**WHAT TO PRODUCE:**
If a line in the entries includes "enol", show that line.

**DATA SHOWN:**
Relaxed structures from a DFT study of these cases:
- the reaction C5HF6O2* + H2 → Hhfac + H* at a full inhibitor layer of hexafluoroacetylacetone (enol) (bound by Hhfac + OH* → C5HO2F6* + H2O; 0.7 per nm²) on methylated amorphous SiO2 (a model of SiOCH), with 2.8 Si-CH3 and 1.4 OH per nm²
- H2 adsorbed on a full inhibitor layer of hexafluoroacetylacetone (enol) (bound by Hhfac + OH* → C5HO2F6* + H2O; 0.7 per nm²) on methylated amorphous SiO2 (a model of SiOCH), with 2.8 Si-CH3 and 1.4 OH per nm²

They can include metastable forms and reference structures, such as a clean host or a free molecule. Learned potentials proposed many of the starting structures, and made any amorphous part.

A slab (C9F6H20O57Si29), relaxed in r2SCAN+rVV10 with the first 34 atoms held:
121
Lattice="12.0481 0 0 -0.1842 12.0409 0 0 0 30" pbc="T T F"
H 6.495 8.504 6
H 1.397 2.37 6.221
H 5.891 4.253 6.189
H 11.44 11.547 6.235
O 0.269 11.591 6.618
O 0.771 2.226 6.933
O 8.161 3.645 7.092
H 10.633 4.226 7.212
Si 6.606 3.958 7.436
Si 6.571 8.685 7.449
Si 0.771 0.764 7.654
O 7.192 10.182 7.744
H 2.94 4.14 7.884
Si 9.444 3.98 8.027
O 5.941 2.668 8.148
O 7.549 7.546 8.092
O 5.076 8.57 8.086
O 2.237 0.405 8.21
O 6.488 5.182 8.481
O 9.145 0.083 8.704
O 11.695 0.874 8.784
O 9.067 5.368 8.81
O 3.884 10.753 8.875
O 9.703 2.679 8.951
Si 7.654 6.183 8.968
Si 7.948 10.878 9.001
Si 3.326 0.06 9.346
Si 10.2 1.178 9.301
Si 4.285 9.267 9.312
O 8.806 9.659 9.647
O 2.968 8.441 9.835
O 6.863 11.426 10.101
O 5.329 9.28 10.562
O 2.308 11.819 10.685
Si 3.011 4.303 9.331
O 3.016 5.897 9.47
O 4.474 1.162 9.661
Si 5.365 2.514 9.671
O 4.376 3.741 9.991
O 1.787 3.619 10.149
O 7.308 6.466 10.516
Si 2.851 7.025 10.584
O 6.529 2.623 10.819
O 10.322 1.084 10.903
Si 9.202 9.483 11.213
O 1.411 6.795 11.299
O 10.681 10.036 11.471
O 11.728 3.25 11.565
O 4.136 7.035 11.587
Si 1.3 3.322 11.668
O 9.019 7.971 11.722
Si 7.09 11.468 11.715
Si 10.459 2.329 11.928
O 9.037 3.156 11.863
Si 4.968 8.405 11.92
Si 7.577 2.411 12.044
Si 7.673 7.093 11.954
Si 2.012 0.307 12.128
O 7.936 0.845 12.073
O 8.183 10.359 12.096
O 1.988 1.939 12.189
O 0.313 11.861 12.327
O 6.409 7.97 12.514
O 1.684 4.577 12.65
O 5.858 11.269 12.738
Si 1.158 6.124 12.762
Si 11.458 10.609 12.76
O 3.973 9.253 12.868
O 7.991 5.962 13.036
O 0.324 9.37 13.238
O 2.729 11.62 13.26
O 10.722 1.792 13.417
O 11.697 6.139 13.361
O 7.092 2.755 13.553
H 9.215 3.903 13.756
O 1.933 7.17 13.755
O 10.441 11.221 13.893
Si 3.355 10.288 13.957
Si 1.144 8.492 14.33
Si 5.965 11.239 14.408
Si 10.285 0.661 14.48
O 9.172 4.295 14.637
Si 8.494 5.785 14.58
H 7 9.09 14.671
H 8.26 10.316 14.7
O 6.232 0.721 14.926
O 8.781 1.003 14.892
Si 7.375 1.862 14.929
Si 11.287 6.516 14.935
O 9.697 6.835 14.934
O 2.266 9.508 14.885
O 4.526 10.724 14.95
F 1.613 1.758 15.011
C 7.249 10.092 15.025
O 0.031 7.913 15.35
H 6.226 5.485 15.457
C 7.104 6.065 15.743
H 6.831 7.122 15.726
O 11.242 0.934 15.802
H 11.424 4.226 15.82
H 0.877 5.132 16.09
C 11.834 5.198 16.092
H 7.241 10.086 16.116
C 1.496 1.186 16.22
C 0.258 0.305 16.27
F 2.615 0.506 16.471
C 7.227 2.772 16.51
H 6.311 3.362 16.547
H 8.077 3.417 16.709
O 9.838 10.613 16.677
H 7.372 5.814 16.77
C 0.108 11.123 16.837
F 1.394 2.177 17.122
H 11.523 5.436 17.112
C 10.949 10.355 17.086
H 1.056 10.754 17.198
H 7.166 2.018 17.298
F 10.282 8.162 17.754
C 11.09 9.17 18.08
F 0.294 8.698 18.166
F 10.738 9.604 19.305

A slab (C9F6H22O57Si29), relaxed in r2SCAN+rVV10 with the first 34 atoms held:
123
Lattice="12.0481 0 0 -0.1842 12.0409 0 0 0 30" pbc="T T F"
H 6.495 8.504 6
H 1.397 2.37 6.221
H 5.891 4.253 6.189
H 11.44 11.547 6.235
O 0.269 11.591 6.618
O 0.771 2.226 6.933
O 8.161 3.645 7.092
H 10.633 4.226 7.212
Si 6.606 3.958 7.436
Si 6.571 8.685 7.449
Si 0.771 0.764 7.654
O 7.192 10.182 7.744
H 2.94 4.14 7.884
Si 9.444 3.98 8.027
O 5.941 2.668 8.148
O 7.549 7.546 8.092
O 5.076 8.57 8.086
O 2.237 0.405 8.21
O 6.488 5.182 8.481
O 9.145 0.083 8.704
O 11.695 0.874 8.784
O 9.067 5.368 8.81
O 3.884 10.753 8.875
O 9.703 2.679 8.951
Si 7.654 6.183 8.968
Si 7.948 10.878 9.001
Si 3.326 0.06 9.346
Si 10.2 1.178 9.301
Si 4.285 9.267 9.312
O 8.806 9.659 9.647
O 2.968 8.441 9.835
O 6.863 11.426 10.101
O 5.329 9.28 10.562
O 2.308 11.819 10.685
Si 2.996 4.295 9.337
O 3.004 5.89 9.478
O 4.476 1.16 9.661
Si 5.363 2.515 9.671
O 4.365 3.734 9.991
O 1.772 3.614 10.163
O 7.311 6.468 10.517
Si 2.85 7.026 10.585
O 6.527 2.628 10.817
O 10.302 1.061 10.898
Si 9.209 9.489 11.211
O 1.412 6.804 11.305
O 10.693 10.03 11.464
O 11.722 3.197 11.611
O 4.137 7.037 11.587
Si 1.289 3.311 11.685
O 9.021 7.978 11.726
Si 7.091 11.471 11.714
O 9.036 3.147 11.858
Si 4.971 8.405 11.92
Si 10.437 2.278 11.958
Si 7.572 2.424 12.047
Si 7.679 7.095 11.952
Si 2.019 0.311 12.129
O 7.906 0.852 12.102
O 8.195 10.373 12.095
O 2.01 1.942 12.213
O 0.319 11.873 12.313
O 6.412 7.969 12.516
O 1.667 4.58 12.657
Si 11.467 10.62 12.748
O 5.855 11.246 12.73
Si 1.153 6.13 12.764
O 3.979 9.248 12.879
O 8.005 5.964 13.034
O 0.345 9.385 13.229
O 2.728 11.619 13.266
O 10.635 1.707 13.425
O 11.69 6.159 13.359
O 7.078 2.794 13.549
H 9.238 3.882 13.816
O 1.929 7.171 13.765
O 10.462 11.216 13.886
Si 3.363 10.29 13.96
Si 1.147 8.503 14.329
Si 5.975 11.246 14.395
Si 10.296 0.616 14.612
Si 8.491 5.795 14.581
O 9.156 4.303 14.682
H 6.994 9.09 14.672
H 8.262 10.304 14.67
O 6.276 0.726 14.9
Si 7.371 1.919 14.934
Si 11.288 6.535 14.931
O 9.696 6.843 14.943
O 2.274 9.513 14.895
O 4.534 10.744 14.949
O 8.82 1.159 14.988
C 7.255 10.092 15.015
F 2.18 1.847 15.257
H 6.214 5.519 15.442
O 0.027 7.934 15.352
O 11.658 1.204 15.519
C 7.089 6.103 15.726
H 6.818 7.16 15.682
H 11.449 4.239 15.793
H 0.889 5.16 16.083
C 11.846 5.212 16.081
H 7.253 10.099 16.107
C 0.47 0.522 16.198
O 9.829 11.46 16.224
C 1.788 1.268 16.391
C 7.087 2.832 16.499
H 6.145 3.38 16.48
H 7.894 3.516 16.744
F 2.753 0.45 16.813
H 7.343 5.873 16.762
C 10.768 10.922 16.841
C 0.061 11.349 16.79
H 11.525 5.429 17.102
F 9.608 8.89 17.165
H 7.013 2.081 17.29
F 1.616 2.233 17.312
H 0.844 10.834 17.321
C 10.358 9.79 17.795
H 10.018 1.751 17.921
F 11.42 9.171 18.32
H 10.569 1.929 18.387
F 9.637 10.308 18.803

A slab (C9F6H22O57Si29), relaxed in r2SCAN+rVV10 with the first 34 atoms held:
123
Lattice="12.0481 0 0 -0.1842 12.0409 0 0 0 30" pbc="T T F"
H 6.495 8.504 6
H 1.397 2.37 6.221
H 5.891 4.253 6.189
H 11.44 11.547 6.235
O 0.269 11.591 6.618
O 0.771 2.226 6.933
O 8.161 3.645 7.092
H 10.633 4.226 7.212
Si 6.606 3.958 7.436
Si 6.571 8.685 7.449
Si 0.771 0.764 7.654
O 7.192 10.182 7.744
H 2.94 4.14 7.884
Si 9.444 3.98 8.027
O 5.941 2.668 8.148
O 7.549 7.546 8.092
O 5.076 8.57 8.086
O 2.237 0.405 8.21
O 6.488 5.182 8.481
O 9.145 0.083 8.704
O 11.695 0.874 8.784
O 9.067 5.368 8.81
O 3.884 10.753 8.875
O 9.703 2.679 8.951
Si 7.654 6.183 8.968
Si 7.948 10.878 9.001
Si 3.326 0.06 9.346
Si 10.2 1.178 9.301
Si 4.285 9.267 9.312
O 8.806 9.659 9.647
O 2.968 8.441 9.835
O 6.863 11.426 10.101
O 5.329 9.28 10.562
O 2.308 11.819 10.685
Si 3.011 4.302 9.331
O 3.015 5.897 9.47
O 4.474 1.162 9.66
Si 5.365 2.514 9.671
O 4.377 3.741 9.99
O 1.788 3.617 10.149
O 7.308 6.465 10.516
Si 2.85 7.025 10.584
O 6.529 2.62 10.82
O 10.323 1.085 10.903
Si 9.201 9.482 11.213
O 1.41 6.795 11.298
O 10.679 10.036 11.473
O 11.727 3.252 11.565
O 4.135 7.035 11.586
Si 1.3 3.322 11.668
O 9.02 7.97 11.722
Si 7.089 11.468 11.715
Si 10.458 2.33 11.927
O 9.036 3.157 11.863
Si 4.968 8.404 11.92
Si 7.577 2.409 12.044
Si 7.674 7.092 11.953
Si 2.012 0.306 12.129
O 7.939 0.844 12.073
O 8.18 10.357 12.097
O 1.987 1.938 12.191
O 0.313 11.859 12.329
O 6.409 7.968 12.513
O 1.684 4.578 12.65
O 5.856 11.272 12.738
Si 1.158 6.124 12.762
Si 11.457 10.609 12.763
O 3.974 9.253 12.868
O 7.992 5.961 13.036
O 0.319 9.368 13.242
O 2.73 11.619 13.26
O 10.722 1.794 13.417
O 11.698 6.14 13.362
O 7.092 2.751 13.554
H 9.212 3.903 13.757
O 1.933 7.171 13.754
O 10.44 11.224 13.895
Si 3.356 10.288 13.957
Si 1.144 8.491 14.331
Si 5.966 11.236 14.408
Si 10.286 0.664 14.482
O 9.171 4.296 14.638
Si 8.494 5.787 14.581
H 7.007 9.087 14.632
H 8.262 10.316 14.707
O 6.238 0.716 14.931
O 8.785 1.008 14.899
Si 7.375 1.863 14.933
Si 11.288 6.514 14.936
O 9.699 6.835 14.935
O 2.266 9.508 14.885
O 4.526 10.723 14.95
F 1.636 1.748 15.022
C 7.248 10.08 15.013
O 0.034 7.91 15.354
H 6.227 5.485 15.459
C 7.103 6.071 15.742
H 6.827 7.127 15.717
O 11.255 0.942 15.796
H 11.428 4.222 15.811
H 0.877 5.13 16.092
C 11.834 5.193 16.09
H 7.224 10.049 16.104
C 1.507 1.178 16.23
C 0.261 0.305 16.271
F 2.618 0.489 16.49
C 7.219 2.78 16.508
H 6.298 3.362 16.541
H 8.065 3.432 16.705
O 9.824 10.642 16.669
H 7.371 5.827 16.77
C 0.099 11.123 16.838
F 1.404 2.168 17.131
H 11.518 5.424 17.11
C 10.931 10.368 17.082
H 1.041 10.744 17.204
H 7.163 2.029 17.3
F 10.245 8.176 17.729
C 11.048 9.181 18.076
H 7.835 11.525 18.09
F 0.249 8.708 18.188
H 7.242 11.695 18.505
F 10.669 9.615 19.293

A slab (C9F6H20O57Si29), relaxed in r2SCAN+rVV10 with the first 34 atoms held:
121
Lattice="12.0481 0 0 -0.1842 12.0409 0 0 0 30" pbc="T T F"
H 6.495 8.504 6
H 1.397 2.37 6.221
H 5.891 4.253 6.189
H 11.44 11.547 6.235
O 0.269 11.591 6.618
O 0.771 2.226 6.933
O 8.161 3.645 7.092
H 10.633 4.226 7.212
Si 6.606 3.958 7.436
Si 6.571 8.685 7.449
Si 0.771 0.764 7.654
O 7.192 10.182 7.744
H 2.94 4.14 7.884
Si 9.444 3.98 8.027
O 5.941 2.668 8.148
O 7.549 7.546 8.092
O 5.076 8.57 8.086
O 2.237 0.405 8.21
O 6.488 5.182 8.481
O 9.145 0.083 8.704
O 11.695 0.874 8.784
O 9.067 5.368 8.81
O 3.884 10.753 8.875
O 9.703 2.679 8.951
Si 7.654 6.183 8.968
Si 7.948 10.878 9.001
Si 3.326 0.06 9.346
Si 10.2 1.178 9.301
Si 4.285 9.267 9.312
O 8.806 9.659 9.647
O 2.968 8.441 9.835
O 6.863 11.426 10.101
O 5.329 9.28 10.562
O 2.308 11.819 10.685
Si 3.012 4.302 9.331
O 3.015 5.897 9.47
O 4.474 1.162 9.661
Si 5.365 2.514 9.671
O 4.377 3.741 9.99
O 1.789 3.616 10.148
O 7.309 6.464 10.516
Si 2.85 7.025 10.584
O 6.53 2.621 10.82
O 10.324 1.085 10.903
Si 9.2 9.482 11.213
O 1.41 6.796 11.298
O 10.679 10.037 11.474
O 11.727 3.253 11.563
O 4.135 7.034 11.586
Si 1.3 3.322 11.667
O 9.019 7.97 11.722
Si 7.09 11.468 11.715
Si 10.459 2.331 11.926
O 9.037 3.157 11.863
Si 4.968 8.404 11.92
Si 7.578 2.41 12.044
Si 7.674 7.091 11.954
Si 2.012 0.306 12.128
O 7.939 0.844 12.073
O 8.179 10.357 12.097
O 1.986 1.938 12.191
O 0.313 11.859 12.328
O 6.409 7.968 12.514
O 1.686 4.578 12.648
O 5.856 11.271 12.737
Si 1.158 6.124 12.762
Si 11.456 10.609 12.763
O 3.974 9.252 12.869
O 7.993 5.962 13.037
O 0.319 9.369 13.243
O 2.73 11.618 13.259
O 10.724 1.795 13.416
O 11.699 6.137 13.363
O 7.092 2.753 13.553
H 9.215 3.901 13.759
O 1.933 7.171 13.753
O 10.44 11.225 13.895
Si 3.356 10.288 13.957
Si 1.144 8.491 14.331
Si 5.965 11.238 14.407
Si 10.288 0.666 14.482
O 9.167 4.293 14.64
Si 8.494 5.785 14.581
H 7.012 9.091 14.642
H 8.262 10.326 14.712
O 6.238 0.718 14.928
O 8.787 1.012 14.897
Si 7.376 1.864 14.931
Si 11.289 6.513 14.937
O 9.7 6.831 14.936
O 2.266 9.508 14.885
O 4.526 10.725 14.949
F 1.646 1.739 15.024
C 7.248 10.088 15.018
O 0.034 7.909 15.354
H 6.223 5.497 15.456
C 7.103 6.072 15.744
H 6.837 7.13 15.727
O 11.257 0.946 15.795
H 11.404 4.228 15.84
H 0.877 5.108 16.071
C 11.836 5.195 16.095
H 7.225 10.063 16.109
C 1.508 1.173 16.234
C 0.26 0.304 16.272
F 2.617 0.483 16.502
C 7.219 2.777 16.511
H 6.308 3.375 16.539
H 8.073 3.414 16.721
O 9.815 10.654 16.67
H 7.368 5.818 16.771
C 0.092 11.122 16.839
F 1.404 2.168 17.131
H 11.551 5.448 17.118
C 10.92 10.373 17.082
H 1.032 10.74 17.205
H 7.142 2.023 17.298
F 10.23 8.18 17.721
C 11.033 9.183 18.073
F 0.233 8.707 18.187
F 10.651 9.613 19.291

A slab (C4H20O55Si29), relaxed in r2SCAN+rVV10 with the first 34 atoms held:
108
Lattice="12.0481 0 0 -0.1842 12.0409 0 0 0 30" pbc="T T F"
H 6.495 8.504 6
H 1.397 2.37 6.221
H 5.891 4.253 6.189
H 11.44 11.547 6.235
O 0.269 11.591 6.618
O 0.771 2.226 6.933
O 8.161 3.645 7.092
H 10.633 4.226 7.212
Si 6.606 3.958 7.436
Si 6.571 8.685 7.449
Si 0.771 0.764 7.654
O 7.192 10.182 7.744
H 2.94 4.14 7.884
Si 9.444 3.98 8.027
O 5.941 2.668 8.148
O 7.549 7.546 8.092
O 5.076 8.57 8.086
O 2.237 0.405 8.21
O 6.488 5.182 8.481
O 9.145 0.083 8.704
O 11.695 0.874 8.784
O 9.067 5.368 8.81
O 3.884 10.753 8.875
O 9.703 2.679 8.951
Si 7.654 6.183 8.968
Si 7.948 10.878 9.001
Si 3.326 0.06 9.346
Si 10.2 1.178 9.301
Si 4.285 9.267 9.312
O 8.806 9.659 9.647
O 2.968 8.441 9.835
O 6.863 11.426 10.101
O 5.329 9.28 10.562
O 2.308 11.819 10.685
Si 3.016 4.298 9.331
O 3.01 5.893 9.47
O 4.473 1.164 9.662
Si 5.367 2.514 9.67
O 4.385 3.746 9.99
O 1.803 3.596 10.151
O 7.305 6.464 10.516
Si 2.849 7.024 10.581
O 6.538 2.626 10.809
O 10.325 1.088 10.904
Si 9.203 9.48 11.212
O 1.407 6.794 11.293
O 11.728 3.261 11.543
O 10.682 10.026 11.476
O 4.136 7.032 11.583
Si 1.3 3.315 11.667
O 9.018 7.967 11.719
Si 7.093 11.466 11.715
Si 10.469 2.333 11.929
O 9.041 3.153 11.875
Si 4.968 8.402 11.918
Si 7.578 2.411 12.038
Si 7.673 7.091 11.952
Si 2.006 0.293 12.133
O 7.933 0.845 12.065
O 8.178 10.352 12.096
O 1.965 1.928 12.215
O 0.316 11.83 12.334
O 6.408 7.966 12.517
O 1.687 4.574 12.643
O 5.863 11.264 12.742
Si 1.157 6.121 12.755
Si 11.437 10.599 12.781
O 3.973 9.249 12.867
O 8 5.962 13.033
O 0.278 9.349 13.28
O 2.737 11.617 13.261
O 10.767 1.814 13.419
O 11.697 6.125 13.358
O 7.07 2.758 13.539
H 9.208 3.89 13.741
O 1.931 7.168 13.746
O 10.406 11.231 13.884
Si 3.352 10.279 13.958
Si 1.134 8.477 14.348
Si 5.962 11.243 14.409
Si 10.319 0.692 14.5
O 9.165 4.278 14.625
Si 8.498 5.772 14.575
H 7.056 9.111 14.7
H 8.274 10.377 14.721
O 8.774 1.016 14.844
O 6.223 0.725 14.927
Si 7.37 1.866 14.91
Si 11.298 6.483 14.936
O 2.261 9.5 14.881
O 4.53 10.71 14.949
O 9.707 6.808 14.955
C 7.27 10.124 15.047
H 6.229 5.458 15.436
O 0.056 7.857 15.381
H 11.13 0.833 15.713
C 7.095 6.054 15.725
H 6.806 7.106 15.687
H 11.42 4.173 15.765
H 0.875 5.067 16.068
C 11.832 5.134 16.066
H 7.238 10.126 16.139
C 7.221 2.773 16.496
H 6.296 3.349 16.539
H 8.062 3.429 16.695
H 7.352 5.82 16.759
H 11.516 5.344 17.091
H 7.17 2.017 17.283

**FINISHED EXERCISE:**
- the reaction C5HF6O2* + H2 → Hhfac + H* at a full inhibitor layer of hexafluoroacetylacetone (enol) (bound by Hhfac + OH* → C5HO2F6* + H2O; 0.7 per nm²) on methylated amorphous SiO2 (a model of SiOCH), with 2.8 Si-CH3 and 1.4 OH per nm²
- H2 adsorbed on a full inhibitor layer of hexafluoroacetylacetone (enol) (bound by Hhfac + OH* → C5HO2F6* + H2O; 0.7 per nm²) on methylated amorphous SiO2 (a model of SiOCH), with 2.8 Si-CH3 and 1.4 OH per nm²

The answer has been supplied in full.